[To do]
Below are some records. Return exactly the lines from the one containing "electron conductivity σ_n" through the one containing "μ_e (AMSET, 300 K, second-best axis): 17", both included, and only those.

::::

DFT results

Zn2GaSbO6 in R3, No. 146, temperature: 300, bands: hse06, carriers: electrons, doping: 19
functional: AMSET (r2SCAN's bands fitted to HSE06's, with spin-orbit coupling)
μ_n at room temperature from AMSET: 193 cm²/(V s)
μ_e (AMSET, 300 K, second-best axis): 194 cm²/(V s)
relative contribution of polar optical phonons to electron scattering in the pure crystal at room temperature: 96 %
intrinsic electron–polar-phonon scattering rate at room temperature: 33.2 per ps
AMSET-calculated mobility at room temperature for an electron concentration of 10¹⁹ cm⁻³: 165 cm²/(V s)
electron conductivity σ_n at room temperature (10¹⁹ electrons/cm³, AMSET): 265 S/cm

TlSe-type TlInS2, temperature: 300, bands: hse06, carriers: electrons, doping: 19
functional: AMSET without the carriers' screening of phonons (r2SCAN's bands fitted to HSE06's, with spin-orbit coupling)
μ_n at room temperature from AMSET: 24 cm²/(V s)
μ_e (AMSET, 300 K, second-best axis): 17 cm²/(V s)
relative contribution of polar optical phonons to electron scattering in the pure crystal at room temperature: 99 %
intrinsic electron–polar-phonon scattering rate at room temperature: 180.7 per ps
AMSET-calculated mobility at room temperature for an electron concentration of 10¹⁹ cm⁻³: 22 cm²/(V s)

::::

[Result of the task]
electron conductivity σ_n at room temperature (10¹⁹ electrons/cm³, AMSET): 265 S/cm

TlSe-type TlInS2, temperature: 300, bands: hse06, carriers: electrons, doping: 19
functional: AMSET without the carriers' screening of phonons (r2SCAN's bands fitted to HSE06's, with spin-orbit coupling)
μ_n at room temperature from AMSET: 24 cm²/(V s)
μ_e (AMSET, 300 K, second-best axis): 17 cm²/(V s)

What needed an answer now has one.